Work order | The entries that follow include a run beginning at the line with "GeSi$_2$C$_2$Sn & Cm" and ending at the line with "In$_2$Ga$_6$P$_6$SbAs & P1"; restate that run word for word and leave the rest out.

Exercise input |
Crystal & Space group & System & Theory & Remark & Result & measured \\
\hline
Ti$_2$NbCo$_8$Al & Pmm2 & - & r²SCAN & doubtful & density of states N(E) averaged over approximately E$_F$ ± 0.4 eV 0.980 states/eV per atom; DOS spin polarization near E$_F$ -27.02 %; maximum spin magnetic moment on a single atom 1.417 μB & - \\
Pt & - & neutral nitrogen interstitial (N$_{i}$), 27-atom supercell, elemental reference states & GGA-PBEsol & - & formation energy E$_f$ 2.38 eV & - \\
MgCdTe2 & R3m & (11-20) surface, 11.4 Å film & r²SCAN & - & average nearest-neighbor distance ⟨d$_{NN}$⟩ 2.771 Å; film thickness measured between the outermost atomic centers 9.689 Å; shortest interatomic distance 2.728 Å & - \\
NiAs-type MnTe & - & neutral tellurium vacancy defect (VTe), 36-atom simulation cell & GGA-PBE & - & average outward displacement of the defect's nearest neighbors 0.317 Å; largest host-atom relaxation distance 0.365 Å & - \\
CaMg$_5$W$_2$O$_{12}$ & P$\bar{1}$ & - & r²SCAN & - & volumetric mass density 5.499 g/cm^3; average nearest-neighbor distance ⟨d$_{NN}$⟩ 1.953 Å; lattice parameter a 5.227 Å; unit cell dimension b 5.366 Å; lattice parameter c 7.778 Å; mean nearest-neighbour (NN) distance of calcium for a coordination number of 6 2.305 Å & - \\
beta-ZrSi & Cmcm & neutral Si vacancy, 24-atom cell, Si-rich & revPBE & doubtful: it includes the strain energy of another functional's geometry & formation energy E$_f$ 2.64 eV & - \\
MoW$_2$S$_6$ & - & neutral sulfur-on-molybdenum antisite defect (SMo) in a sheet, 36-atom simulation cell & rSCAN & - & conduction band minimum below the vacuum level 4.95 eV & - \\
GeSi$_2$C$_2$Sn & Cm & neutral tin-on-germanium antisite defect (SnGe), 36-atom supercell, elemental reference states & LAK & doubtful: it includes the strain energy of another functional's geometry & formation energy E$_f$ 1.98 eV & - \\
Ge$_2$Si$_4$C & Cm & substitutional magnesium on the silicon site (MgSi) (site 1 of 8), 1/16 substitution & GGA-PBE & doubtful: it includes the strain energy of another functional's geometry & energy of substitution 1.78 eV & - \\
In$_2$GaAsSb$_2$ & P3m1 & (11$\bar{2}$0) face, t$_{film}$ = 6.6 Å & GGA-PBE & doubtful: it includes the strain energy of another functional's geometry & γ$_{surf}$ 0.39 J m⁻² & - \\
pyrite-type PdSe$_2$ & - & (0 0 1) face, t$_{film}$ = 9.4 Å & PET-OMat-S (machine-learned potential) & - & γ$_{surf}$ 0.21 J m⁻² & - \\
MgGeAs$_2$ & Pna2$_1$ & (0 1 0) face, t$_{film}$ = 8.4 Å & HSE06@PBE & - & VBM depth below vacuum 5.61 eV & - \\
Cd3ZnSe3S & Pm & - & PET-OMat-S+D3(BJ) (machine-learned potential) & - & bulk elastic modulus 54 GPa & - \\
KTaO3 & R-3 & - & BLYP & - & directional harmonic mean hole mass ⟨1/m$_h$*⟩⁻¹ 2.977 m0 & - \\
Sn$_3$SeS$_5$ & R3 & 2D slab, 2-layer stack & PBE+D3(BJ) & doubtful & VBM depth below vacuum 6.65 eV & - \\
In$_2$Ga$_6$P$_6$SbAs & P1 & - & GFN1-xTB (tight binding) & - & polycrystalline shear modulus in the Voigt-Reuss-Hill approximation 31.76 GPa; Hill-averaged Young's modulus 82.67 GPa; highest Γ-point phonon frequency of the simulation cell 347.4 cm⁻¹; formation energy referenced to the P1 phases of InGa$_3$P$_3$As and InGa$_3$P$_3$Sb -1.529 meV/atom; VRH Poisson's ratio 0.302; empirical-model Hv 4.795 GPa & - \\
SiO$_2$ & C2 & neutral oxygen vacancy defect (VO) (site 3 of 5), in the oxygen-rich limit, using a cell of 24 atoms & DFT-LDA & doubtful: it includes the strain energy of another functional's geometry & formation energy E$_f$ 6.34 eV & - \\
NiO & Fm$\bar{3}$m & - & GGA-PBE & not the ground state; doubtful & DOS spin polarization near E$_F$ -24.83 %; maximum spin magnetic moment on a single atom 1.506 μB & ordered moment 2 μB (for Ni, bulk) \\
zinc-blende GaN & F-43m & (110) surface, 11.1 Å film & PBEsol+D3(BJ) & - & VBM depth below vacuum 5.84 eV & GaN (P63mc): ionisation energy 7.5 eV (p-type; sum of electron affinity and band gap) \\
Mg2C2O3S3 & C2 & N substituting for O (3-fold site), 1 in 9 & DFT-LDA & - & computed largest gap near E$_F$ 2.157 eV; computed energy separation between the highest filled and lowest empty states 0.155 eV & - \\
rock-salt CdO & - & (0 0 1) face, t$_{film}$ = 4.7 Å & DFT-LDA & doubtful & density of states N(E) averaged over approximately E$_F$ ± 0.2 eV 0.075 states/eV per atom & - \\
PtAg$_3$ & Pm$\bar{3}$m & (1 1 1) face, t$_{film}$ = 4.6 Å & PW91 & doubtful & density of states N(E) averaged over approximately E$_F$ ± 0.2 eV 0.351 states/eV per atom & - \\
Nb$_2$GeSe & Imm2 & (1 0 0) face, t$_{film}$ = 3.4 Å & PBE+SOC & - & density of states N(E) averaged over approximately E$_F$ ± 0.2 eV 1.013 states/eV per atom & - \\
trigonal Te & P3121 & (0001) surface, 6.0 Å film & RPBE+D3 & - & conduction band minimum below the vacuum level 5.21 eV & Te (P3121): electron affinity 4.6 eV \\
zircon-type LuVO$_4$ & - & (1 1 0) face, t$_{film}$ = 9.9 Å & r²SCAN & - & VBM depth below vacuum 8.03 eV & - \\
SnSi$_4$C$_3$Ge$_2$ & Cm & neutral silicon vacancy defect (VSi) (site 3 of 4), 30-atom simulation cell & DFT-LDA & - & density of states N(E) averaged over approximately E$_F$ ± 0.4 eV 0.260 states/eV per atom & - \\
W$_3$Ge$_2$Si$_4$ & C2/m & substitutional aluminum on the silicon site (AlSi) (next to 2 Ge, 3 Si and 5 W), 1/12 substitution & r2SCAN+SOC & - & density of states N(E) averaged over approximately E$_F$ ± 0.4 eV 0.184 states/eV per atom & - \\
In5AsSb4 & R3m & - & MACE-MPA-0 (machine-learned potential) & - & enthalpy of formation -0.13 eV per atom & - \\
Y$_3$Ga$_2$InN$_6$ & Cm & - & GGA-PBE & - & directional harmonic mean hole mass ⟨1/m$_h$*⟩⁻¹ 0.656 m0 & - \\
NbMoN$_2$ & P$\bar{6}$m2 & neutral hydrogen interstitial (H$_{i}$), 36-atom simulation cell & GGA-PBEsol & - & largest host-atom relaxation distance 0.062 Å & - \\
Au & I4/mmm & (001) surface, 7.2 Å film & EAM (force field) & - & γ$_{surf}$ 1.60 J m⁻² & Au (Fm-3m): mean surface energy 1.35 J/m² (solid-vapor interface) \\
CsBiF$_6$ & R$\bar{3}$ & (11$\bar{2}$0) face, t$_{film}$ = 8.0 Å & HSE06@PBE & - & conduction band minimum below the vacuum level 5.98 eV & - \\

Response box |
GeSi$_2$C$_2$Sn & Cm & neutral tin-on-germanium antisite defect (SnGe), 36-atom supercell, elemental reference states & LAK & doubtful: it includes the strain energy of another functional's geometry & formation energy E$_f$ 1.98 eV & - \\
Ge$_2$Si$_4$C & Cm & substitutional magnesium on the silicon site (MgSi) (site 1 of 8), 1/16 substitution & GGA-PBE & doubtful: it includes the strain energy of another functional's geometry & energy of substitution 1.78 eV & - \\
In$_2$GaAsSb$_2$ & P3m1 & (11$\bar{2}$0) face, t$_{film}$ = 6.6 Å & GGA-PBE & doubtful: it includes the strain energy of another functional's geometry & γ$_{surf}$ 0.39 J m⁻² & - \\
pyrite-type PdSe$_2$ & - & (0 0 1) face, t$_{film}$ = 9.4 Å & PET-OMat-S (machine-learned potential) & - & γ$_{surf}$ 0.21 J m⁻² & - \\
MgGeAs$_2$ & Pna2$_1$ & (0 1 0) face, t$_{film}$ = 8.4 Å & HSE06@PBE & - & VBM depth below vacuum 5.61 eV & - \\
Cd3ZnSe3S & Pm & - & PET-OMat-S+D3(BJ) (machine-learned potential) & - & bulk elastic modulus 54 GPa & - \\
KTaO3 & R-3 & - & BLYP & - & directional harmonic mean hole mass ⟨1/m$_h$*⟩⁻¹ 2.977 m0 & - \\
Sn$_3$SeS$_5$ & R3 & 2D slab, 2-layer stack & PBE+D3(BJ) & doubtful & VBM depth below vacuum 6.65 eV & - \\
In$_2$Ga$_6$P$_6$SbAs & P1 & - & GFN1-xTB (tight binding) & - & polycrystalline shear modulus in the Voigt-Reuss-Hill approximation 31.76 GPa; Hill-averaged Young's modulus 82.67 GPa; highest Γ-point phonon frequency of the simulation cell 347.4 cm⁻¹; formation energy referenced to the P1 phases of InGa$_3$P$_3$As and InGa$_3$P$_3$Sb -1.529 meV/atom; VRH Poisson's ratio 0.302; empirical-model Hv 4.795 GPa & - \\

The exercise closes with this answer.